▸ Task instructions
From the entries below, return exactly the lines beginning at the one that contains "With r2SCAN+U+rVV10, we obtain for Na2CaMnBr6" and ending at the one that contains "Calculations on W2Mo", both of them included, and only those lines.

[Collected data entries]
DFT results

Calculations on CsRb5ZnFeO5 (Cm) with r2SCAN+U yield a shortest Fe–O bond length of 1.87 angstrom, a shortest Zn–O bond length of 1.87 angstrom, a shortest Rb–O bond length of 2.70 angstrom and a shortest Cs–O bond length of 3.05 angstrom.

With DFT-r2SCAN, we obtain for Sr2Zn4InGa3 (P-4m2) a shortest Zn–Ga bond length of 2.51 angstrom, a shortest Zn–In bond length of 2.70 angstrom and a shortest Sr–Ga bond length of 3.34 angstrom.

With DFT-r2SCAN, we obtain for CsH3P2O7·H2O (P-1) a shortest H–O bond length of 0.97 angstrom, a shortest P–O bond length of 1.49 angstrom and a shortest Cs–O bond length of 3.12 angstrom.

Calculations on PdAuF6 (P2_1/c) with DFT-r2SCAN yield a shortest Pd–F bond length of 1.91 angstrom and a shortest Au–F bond length of 2.09 angstrom.

With r2SCAN+rVV10, we obtain for Ra4PBr4 (C2/m) a shortest Ra–P bond length of 3.24 angstrom and a shortest Ra–Br bond length of 3.37 angstrom.

With r2SCAN+rVV10, we obtain for TaNb5Te12 (C2/m) a shortest Ta–Te bond length of 2.79 angstrom and a shortest Nb–Te bond length of 2.80 angstrom.

Calculations on FePd7 (Fm-3m) with DFT-r2SCAN yield a shortest Fe–Pd bond length of 2.75 angstrom and a shortest Pd–Pd bond length of 2.75 angstrom.

Calculations on Cs3NaPb2F9 (P-3m1) with DFT-r2SCAN yield a shortest Pb–F bond length of 2.27 angstrom, a shortest Na–F bond length of 2.32 angstrom and a shortest Cs–F bond length of 3.18 angstrom.

With r2SCAN+rVV10, we obtain for LiTlTiTe3 (P2_1/m) a shortest Li–Te bond length of 2.68 angstrom, a shortest Ti–Te bond length of 2.72 angstrom and a shortest Tl–Te bond length of 3.39 angstrom.

With r2SCAN+U+rVV10, we obtain for NiS2O6 (R3) a shortest S–O bond length of 1.46 angstrom and a shortest Ni–O bond length of 2.11 angstrom.

Calculations on Ca2MgUS6 (P21/c) with DFT-r2SCAN yield a shortest U–S bond length of 2.54 angstrom, a shortest Mg–S bond length of 2.59 angstrom and a shortest Ca–S bond length of 2.83 angstrom.

Calculations on Y2Pd3Sn5 (Cmc2_1) with DFT-r2SCAN yield a shortest Pd–Sn bond length of 2.65 angstrom, a shortest Y–Pd bond length of 2.88 angstrom and a shortest Y–Sn bond length of 3.17 angstrom.

Calculations on Tl2PdI2Br4 (C2/m) with r2SCAN+rVV10 yield a shortest Pd–Br bond length of 2.49 angstrom, a shortest Pd–I bond length of 2.70 angstrom and a shortest Tl–Br bond length of 3.40 angstrom.

Calculations on Nb2VMo5 (I4/mmm) with DFT-r2SCAN yield a shortest Mo–Mo bond length of 2.74 angstrom, a shortest Nb–Mo bond length of 2.74 angstrom and a shortest V–Mo bond length of 2.74 angstrom.

With r2SCAN+rVV10, we obtain for C10H8AgCuN5O8 (P-1) a shortest Cu–N bond length of 1.95 angstrom and a shortest Ag–N bond length of 2.21 angstrom.

With r2SCAN+rVV10, we obtain for La5C2I9 (P-1) a shortest C–C bond length of 1.47 angstrom, a shortest La–C bond length of 2.34 angstrom and a shortest La–I bond length of 3.19 angstrom.

Calculations on Ta3Ru4Cu (Pmmm) with DFT-r2SCAN yield a shortest Ta–Ru bond length of 2.55 angstrom and a shortest Ru–Cu bond length of 2.69 angstrom.

With r2SCAN+rVV10, we obtain for C18H17BrO4 (P-1) a shortest C–H bond length of 1.08 angstrom, a shortest C–O bond length of 1.24 angstrom, a shortest C–C bond length of 1.36 angstrom and a shortest C–Br bond length of 1.90 angstrom.

Calculations on NiTiVS4 (Imma) with DFT-r2SCAN yield a shortest Ni–S bond length of 2.19 angstrom, a shortest V–S bond length of 2.41 angstrom and a shortest Ti–S bond length of 2.44 angstrom.

Calculations on YSc2MgPt2 (P-3m1) with DFT-r2SCAN yield a shortest Sc–Pt bond length of 2.73 angstrom, a shortest Sc–Mg bond length of 2.95 angstrom and a shortest Y–Pt bond length of 3.16 angstrom.

With r2SCAN+U, we obtain for Ni3OF5 (P2/m) a shortest Ni–O bond length of 1.90 angstrom and a shortest Ni–F bond length of 1.99 angstrom.

With r2SCAN+U+rVV10, we obtain for Na2CaMnBr6 (R3) a shortest Mn–Br bond length of 2.68 angstrom, a shortest Ca–Br bond length of 2.85 angstrom and a shortest Na–Br bond length of 2.85 angstrom.

With DFT-r2SCAN, we obtain for LaIrF7 (P21/c) a shortest Ir–F bond length of 1.92 angstrom and a shortest La–F bond length of 2.31 angstrom.

Calculations on Y6RhPd2 (P21/c) with DFT-r2SCAN yield a shortest Y–Rh bond length of 2.69 angstrom and a shortest Y–Pd bond length of 2.86 angstrom.

Calculations on W2Mo (Fmmm) with DFT-r2SCAN yield a shortest W–Mo bond length of 2.74 angstrom.

With DFT-r2SCAN, we obtain for Y4Zn3Ga (R-3m) a shortest Y–Zn bond length of 3.03 angstrom and a shortest Y–Ga bond length of 3.09 angstrom.

Calculations on FeRu4Ir4 (I4/mmm) with DFT-r2SCAN yield a shortest Ru–Ru bond length of 2.61 angstrom, a shortest Ir–Ir bond length of 2.67 angstrom and a shortest Fe–Ir bond length of 2.69 angstrom.

With DFT-r2SCAN, we obtain for TiPdZnAl (F-43m) a shortest Pd–Al bond length of 2.68 angstrom, a shortest Ti–Pd bond length of 2.68 angstrom and a shortest Ti–Zn bond length of 2.68 angstrom.

Calculations on Ba2Ga3Si2 (C2/m) with DFT-r2SCAN yield a shortest Si–Si bond length of 2.39 angstrom, a shortest Ga–Si bond length of 2.55 angstrom and a shortest Ba–Si bond length of 3.35 angstrom.

Calculations on Y2NiRh (P21/m) with DFT-r2SCAN yield a shortest Ni–Rh bond length of 2.58 angstrom and a shortest Y–Ni bond length of 2.87 angstrom.

With r2SCAN+rVV10, we obtain for KHgAuS2 (P2/c) a shortest Au–S bond length of 2.31 angstrom, a shortest Hg–S bond length of 2.63 angstrom and a shortest K–S bond length of 3.18 angstrom.

Calculations on Sr2PdZn3Ga4 (P-4m2) with DFT-r2SCAN yield a shortest Pd–Ga bond length of 2.54 angstrom, a shortest Zn–Ga bond length of 2.54 angstrom and a shortest Sr–Zn bond length of 3.33 angstrom.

▸ Output of the exercise
With r2SCAN+U+rVV10, we obtain for Na2CaMnBr6 (R3) a shortest Mn–Br bond length of 2.68 angstrom, a shortest Ca–Br bond length of 2.85 angstrom and a shortest Na–Br bond length of 2.85 angstrom.

With DFT-r2SCAN, we obtain for LaIrF7 (P21/c) a shortest Ir–F bond length of 1.92 angstrom and a shortest La–F bond length of 2.31 angstrom.

Calculations on Y6RhPd2 (P21/c) with DFT-r2SCAN yield a shortest Y–Rh bond length of 2.69 angstrom and a shortest Y–Pd bond length of 2.86 angstrom.

Calculations on W2Mo (Fmmm) with DFT-r2SCAN yield a shortest W–Mo bond length of 2.74 angstrom.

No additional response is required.